Task goal:
Write out exactly the lines running from the one with "rev-vdW-DF2//r2SCAN+rVV10 predicts that" to the last line of the entries, keeping both the first and the last.
[Information supplied — start]
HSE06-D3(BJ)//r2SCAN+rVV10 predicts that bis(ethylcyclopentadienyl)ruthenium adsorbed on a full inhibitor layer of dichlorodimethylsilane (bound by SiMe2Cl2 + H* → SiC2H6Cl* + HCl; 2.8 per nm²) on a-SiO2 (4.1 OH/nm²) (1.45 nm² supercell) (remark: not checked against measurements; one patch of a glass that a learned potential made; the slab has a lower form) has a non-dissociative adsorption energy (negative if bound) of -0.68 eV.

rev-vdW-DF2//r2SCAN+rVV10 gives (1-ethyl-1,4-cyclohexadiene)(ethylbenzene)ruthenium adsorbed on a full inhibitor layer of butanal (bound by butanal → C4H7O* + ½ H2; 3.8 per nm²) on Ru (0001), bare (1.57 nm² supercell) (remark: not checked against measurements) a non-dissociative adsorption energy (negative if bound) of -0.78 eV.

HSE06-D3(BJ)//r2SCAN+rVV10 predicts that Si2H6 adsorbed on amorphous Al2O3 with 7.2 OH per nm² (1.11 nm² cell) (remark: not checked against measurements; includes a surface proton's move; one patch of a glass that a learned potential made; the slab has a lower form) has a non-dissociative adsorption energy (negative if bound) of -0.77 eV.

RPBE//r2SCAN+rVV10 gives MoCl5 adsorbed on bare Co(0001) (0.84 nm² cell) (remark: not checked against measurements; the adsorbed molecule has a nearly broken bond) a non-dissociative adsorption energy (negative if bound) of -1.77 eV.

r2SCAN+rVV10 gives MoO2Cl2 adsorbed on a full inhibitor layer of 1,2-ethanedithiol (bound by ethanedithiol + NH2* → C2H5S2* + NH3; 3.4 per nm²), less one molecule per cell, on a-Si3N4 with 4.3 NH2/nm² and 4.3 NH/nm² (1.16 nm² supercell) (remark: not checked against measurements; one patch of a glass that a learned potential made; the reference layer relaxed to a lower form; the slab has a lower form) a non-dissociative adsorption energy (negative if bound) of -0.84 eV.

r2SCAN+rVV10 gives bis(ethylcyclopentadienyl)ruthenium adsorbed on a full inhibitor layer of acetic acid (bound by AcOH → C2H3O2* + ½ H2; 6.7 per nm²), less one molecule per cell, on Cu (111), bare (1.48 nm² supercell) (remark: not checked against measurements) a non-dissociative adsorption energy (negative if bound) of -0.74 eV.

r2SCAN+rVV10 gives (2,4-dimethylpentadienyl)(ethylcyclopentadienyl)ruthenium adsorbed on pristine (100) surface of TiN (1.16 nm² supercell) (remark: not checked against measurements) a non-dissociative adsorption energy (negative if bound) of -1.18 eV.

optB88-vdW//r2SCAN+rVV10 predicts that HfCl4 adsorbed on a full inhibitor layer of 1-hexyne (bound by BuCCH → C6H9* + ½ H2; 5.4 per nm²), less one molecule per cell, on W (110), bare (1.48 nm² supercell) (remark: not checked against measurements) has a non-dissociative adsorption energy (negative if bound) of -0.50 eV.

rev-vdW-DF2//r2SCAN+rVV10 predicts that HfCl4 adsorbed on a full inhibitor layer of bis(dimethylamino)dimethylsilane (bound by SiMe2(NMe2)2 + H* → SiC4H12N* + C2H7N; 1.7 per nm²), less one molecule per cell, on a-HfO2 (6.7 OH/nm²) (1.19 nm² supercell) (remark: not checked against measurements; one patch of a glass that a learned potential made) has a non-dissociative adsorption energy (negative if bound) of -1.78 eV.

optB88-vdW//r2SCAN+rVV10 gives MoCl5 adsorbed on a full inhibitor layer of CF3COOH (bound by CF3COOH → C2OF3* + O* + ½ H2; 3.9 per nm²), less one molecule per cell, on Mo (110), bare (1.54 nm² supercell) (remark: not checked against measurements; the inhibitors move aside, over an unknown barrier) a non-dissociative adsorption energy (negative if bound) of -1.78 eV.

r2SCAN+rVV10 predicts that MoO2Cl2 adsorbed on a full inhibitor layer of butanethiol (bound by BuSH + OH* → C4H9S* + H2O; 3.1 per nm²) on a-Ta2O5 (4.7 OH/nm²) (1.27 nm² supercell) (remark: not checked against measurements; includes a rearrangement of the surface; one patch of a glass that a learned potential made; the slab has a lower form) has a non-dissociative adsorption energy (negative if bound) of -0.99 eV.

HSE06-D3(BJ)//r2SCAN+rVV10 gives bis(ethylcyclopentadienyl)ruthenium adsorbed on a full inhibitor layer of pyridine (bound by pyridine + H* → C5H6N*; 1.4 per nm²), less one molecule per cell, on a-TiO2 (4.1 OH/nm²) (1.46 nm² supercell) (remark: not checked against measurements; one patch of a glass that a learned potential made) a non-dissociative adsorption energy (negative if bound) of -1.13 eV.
[Information supplied — finish]
Written answer:
rev-vdW-DF2//r2SCAN+rVV10 predicts that HfCl4 adsorbed on a full inhibitor layer of bis(dimethylamino)dimethylsilane (bound by SiMe2(NMe2)2 + H* → SiC4H12N* + C2H7N; 1.7 per nm²), less one molecule per cell, on a-HfO2 (6.7 OH/nm²) (1.19 nm² supercell) (remark: not checked against measurements; one patch of a glass that a learned potential made) has a non-dissociative adsorption energy (negative if bound) of -1.78 eV.

optB88-vdW//r2SCAN+rVV10 gives MoCl5 adsorbed on a full inhibitor layer of CF3COOH (bound by CF3COOH → C2OF3* + O* + ½ H2; 3.9 per nm²), less one molecule per cell, on Mo (110), bare (1.54 nm² supercell) (remark: not checked against measurements; the inhibitors move aside, over an unknown barrier) a non-dissociative adsorption energy (negative if bound) of -1.78 eV.

r2SCAN+rVV10 predicts that MoO2Cl2 adsorbed on a full inhibitor layer of butanethiol (bound by BuSH + OH* → C4H9S* + H2O; 3.1 per nm²) on a-Ta2O5 (4.7 OH/nm²) (1.27 nm² supercell) (remark: not checked against measurements; includes a rearrangement of the surface; one patch of a glass that a learned potential made; the slab has a lower form) has a non-dissociative adsorption energy (negative if bound) of -0.99 eV.

HSE06-D3(BJ)//r2SCAN+rVV10 gives bis(ethylcyclopentadienyl)ruthenium adsorbed on a full inhibitor layer of pyridine (bound by pyridine + H* → C5H6N*; 1.4 per nm²), less one molecule per cell, on a-TiO2 (4.1 OH/nm²) (1.46 nm² supercell) (remark: not checked against measurements; one patch of a glass that a learned potential made) a non-dissociative adsorption energy (negative if bound) of -1.13 eV.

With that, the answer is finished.